== ACTIVITY ==
Everything from the line with "Calculations on H" to the final line of the records should be reproduced word for word, with both of those lines kept.

== RECORDS PROVIDED ==

****************

At the PBEsol + transition-state theory with r²SCAN vibrations level, AlHf [Cmcm] (stoichiometric crystal) (remark: the same calculation in r2SCAN missed its lab check on diffusion in compounds; a lower path may exist) shows a diffusion activation energy Q of Hf in the c direction at 300 °C (net atomic transport, not tracer) of 4.00 eV, a base-10 logarithm of the net-transport diffusion coefficient of hafnium along [001], as distinct from its tracer value, in cm²/s at 100 °C of -55.1, a base-10 logarithm of the net-transport diffusion coefficient of hafnium along [001], as distinct from its tracer value, in cm²/s at 300 °C of -36.2 and a base-10 logarithm of the net-transport diffusion coefficient of hafnium along [001], as distinct from its tracer value, in cm²/s at 400 °C of -31.0.
At the RPBE + transition-state theory with r²SCAN vibrations level, HfSi$_2$ [Cmcm] (0.2 at.% excess Si) (remark: the same calculation in r2SCAN missed its lab check on diffusion in compounds; a lower path may exist) shows a local Arrhenius slope at 300 °C, as an activation energy, of the net-transport (not tracer) diffusivity of Hf in the a direction of 3.34 eV, a log₁₀(D$_a$ / cm² s⁻¹) for net Hf transport at 100 °C (non-tracer) of -46.8, a log₁₀(D$_a$ / cm² s⁻¹) for net Hf transport at 300 °C (non-tracer) of -31.1 and a log₁₀(D$_a$ / cm² s⁻¹) for net Hf transport at 400 °C (non-tracer) of -26.7.
At the RPBE + transition-state theory with r²SCAN vibrations level, Hf$_2$Si [I4/mcm] (0.2 at.% excess Hf) (remark: the same calculation in r2SCAN missed its lab check on diffusion in compounds; a lower path may exist) shows a diffusion activation energy Q of Hf in the c direction at 300 °C (net atomic transport, not tracer) of 2.31 eV, a base-10 logarithm of the net-transport diffusion coefficient of hafnium along [001], as distinct from its tracer value, in cm²/s at 100 °C of -34.6, a base-10 logarithm of the net-transport diffusion coefficient of hafnium along [001], as distinct from its tracer value, in cm²/s at 300 °C of -23.7 and a base-10 logarithm of the net-transport diffusion coefficient of hafnium along [001], as distinct from its tracer value, in cm²/s at 400 °C of -20.7.
According to RPBE + transition-state theory with r²SCAN vibrations, HfSi [Pnma] (0.2 at.% excess Hf) (remark: the same calculation in r2SCAN missed its lab check on diffusion in compounds; a lower path may exist) has a diffusion activation energy Q of Hf in the c direction at 300 °C (net atomic transport, not tracer) of 2.98 eV, a base-10 logarithm of the net-transport diffusion coefficient of hafnium along [001], as distinct from its tracer value, in cm²/s at 100 °C of -46.8, a base-10 logarithm of the net-transport diffusion coefficient of hafnium along [001], as distinct from its tracer value, in cm²/s at 300 °C of -32.3 and a base-10 logarithm of the net-transport diffusion coefficient of hafnium along [001], as distinct from its tracer value, in cm²/s at 400 °C of -28.5.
Simulation summary

formula, system, theory, result
gaseous CF3SF5, name: trifluoromethylsulfur pentafluoride, ωB97X-D3(BJ), C-F bond distance 1.324 Å; distance between S and C 1.907 Å; shortest S–F bond length 1.573 Å; greatest internuclear distance among the sulfur–fluorine bonds 1.584 Å
gaseous CH3CHF⁺, "singlet, cation of: 1-fluoroethyl radical", ωB97X-D3(BJ), C-F bond distance 1.254 Å; R_C–C 1.430 Å; shortest C–H bond length 1.088 Å; greatest internuclear distance among the carbon–hydrogen bonds 1.106 Å
gaseous CH2=CF⁺, "singlet, cation of: 1-fluorovinyl radical", ωB97X-D3(BJ), C-F bond distance 1.210 Å; R_C–C 1.263 Å; C-H bond distance 1.095 Å
gaseous C6F6, name: hexafluorobenzene, ωB97X-D3(BJ), C-F bond distance 1.330 Å; d(C–C) 1.387 Å
gaseous (COF)2⁺, "doublet, cation of: oxalyl fluoride", ωB97X-D3(BJ), C-F bond distance 1.262 Å; C-O bond distance 1.164 Å; R_C–C 1.746 Å
gaseous CHF2CHF2⁺, "doublet, cation of: 1,1,2,2-tetrafluoroethane", ωB97X-D3(BJ), C-F bond distance 1.282 Å; C-H bond distance 1.097 Å; R_C–C 2.035 Å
Calculated properties

Within HSE06 on r2SCAN geometries, an O atom (bonded to 2 In, 1 Ga and 1 Zn; 3.08 Å from the defect) at an O vacancy (charge 0; the missing O was bonded to 1 In, 1 Ga and 1 Zn; nearest metals In at 1.4 Å, Ga at 1.6 Å, Zn at 2.3 Å, Zn at 2.8 Å and Zn at 3.0 Å) in amorphous InGaZnO4 (remark: such values missed their lab check; a learned potential made the glass) is found to have a quadrupole coupling C_Q of ¹⁷O of 3.04 MHz.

With HSE06 + transition-state theory with r²SCAN prefactors, we obtain for an O vacancy in amorphous In-Ga-Zn oxide (In:Ga:Zn = 2:1:2) (161-atom sample no. 1) (remark: a learned potential made the glass; not checked against measurements; corrected for the glass's own relaxation) an activation energy of the defect's diffusivity at charge +2, 100 to 400 °C of 1.20 eV and a log10 of the diffusion prefactor in cm²/s (charge +2, 100 to 400 °C) of -2.4.
With HSE06 + transition-state theory with r²SCAN prefactors, we obtain for H interstitial in amorphous In-Ga-Zn-O (In:Ga:Zn = 10:1:1) (177-atom sample no. 7) (remark: a learned potential made the glass; the activation energy is too high, to judge by measurements) an activation energy of the defect's diffusivity at charge +1, 100 to 400 °C of 1.33 eV and a log10 of the diffusion prefactor in cm²/s (charge +1, 100 to 400 °C) of -0.4.
With HISS + transition-state theory with r²SCAN prefactors, we obtain for an O vacancy in amorphous In-Ga-Zn oxide (In:Ga:Zn = 4:2:3) (168-atom sample no. 1) (remark: a learned potential made the glass; not checked against measurements) an activation energy of the defect's diffusivity at charge +2, 100 to 400 °C of 1.97 eV and a log10 of the diffusion prefactor in cm²/s (charge +2, 100 to 400 °C) of 0.3.
Calculations on missing oxygen atom in amorphous In-Ga-Zn oxide with In, Ga and Zn in the atomic ratio 3:2:1 (mean over samples) with HSE06 + transition-state theory with r²SCAN prefactors (remark: a learned potential made the glass; not checked against measurements) yield an activation energy of the defect's diffusivity at charge +2, 100 to 400 °C of 1.36 eV.
Calculations on oxygen vacancy in amorphous indium–gallium oxide (In:Ga atomic ratio 1:2) (180-atom sample no. 3) with DD-PBE0 + transition-state theory with r²SCAN prefactors (remark: a learned potential made the glass; not checked against measurements; the highest saddle's energy is only estimated) yield an activation energy of the defect's diffusivity at charge +2, 100 to 400 °C of 1.04 eV and a log10 of the diffusion prefactor in cm²/s (charge +2, 100 to 400 °C) of -0.8.
Calculations on H interstitial in amorphous In-Ga-Zn-O (In:Ga:Zn = 1:1:2) (162-atom sample no. 2) with DD-PBE0 + transition-state theory with r²SCAN prefactors (remark: a learned potential made the glass; the activation energy is too high, to judge by measurements) yield an activation energy of the defect's diffusivity at charge +1, 100 to 400 °C of 1.04 eV and a log10 of the diffusion prefactor in cm²/s (charge +1, 100 to 400 °C) of -2.8.
Calculations on an O vacancy in amorphous In-Ga oxide (In:Ga = 3:1) (180-atom sample no. 8) with HSE06 (relaxed in HSE06) + transition-state theory with r²SCAN prefactors (remark: a learned potential made the glass; not checked against measurements; the highest saddle's energy is only estimated; corrected for the glass's own relaxation) yield an activation energy of the defect's diffusivity at charge +2, 100 to 400 °C of 1.62 eV and a log10 of the diffusion prefactor in cm²/s (charge +2, 100 to 400 °C) of 0.5.
Calculations on missing oxygen atom in amorphous In-Ga-Zn oxide with In, Ga and Zn in the atomic ratio 2:1:1 (mean over samples) with DD-PBE0 + transition-state theory with r²SCAN prefactors (remark: a learned potential made the glass; not checked against measurements) yield an activation energy of the defect's diffusivity at charge +2, 100 to 400 °C of 1.29 eV.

****************

== RESULT OF THE TASK ==
Calculations on H interstitial in amorphous In-Ga-Zn-O (In:Ga:Zn = 1:1:2) (162-atom sample no. 2) with DD-PBE0 + transition-state theory with r²SCAN prefactors (remark: a learned potential made the glass; the activation energy is too high, to judge by measurements) yield an activation energy of the defect's diffusivity at charge +1, 100 to 400 °C of 1.04 eV and a log10 of the diffusion prefactor in cm²/s (charge +1, 100 to 400 °C) of -2.8.
Calculations on an O vacancy in amorphous In-Ga oxide (In:Ga = 3:1) (180-atom sample no. 8) with HSE06 (relaxed in HSE06) + transition-state theory with r²SCAN prefactors (remark: a learned potential made the glass; not checked against measurements; the highest saddle's energy is only estimated; corrected for the glass's own relaxation) yield an activation energy of the defect's diffusivity at charge +2, 100 to 400 °C of 1.62 eV and a log10 of the diffusion prefactor in cm²/s (charge +2, 100 to 400 °C) of 0.5.
Calculations on missing oxygen atom in amorphous In-Ga-Zn oxide with In, Ga and Zn in the atomic ratio 2:1:1 (mean over samples) with DD-PBE0 + transition-state theory with r²SCAN prefactors (remark: a learned potential made the glass; not checked against measurements) yield an activation energy of the defect's diffusivity at charge +2, 100 to 400 °C of 1.29 eV.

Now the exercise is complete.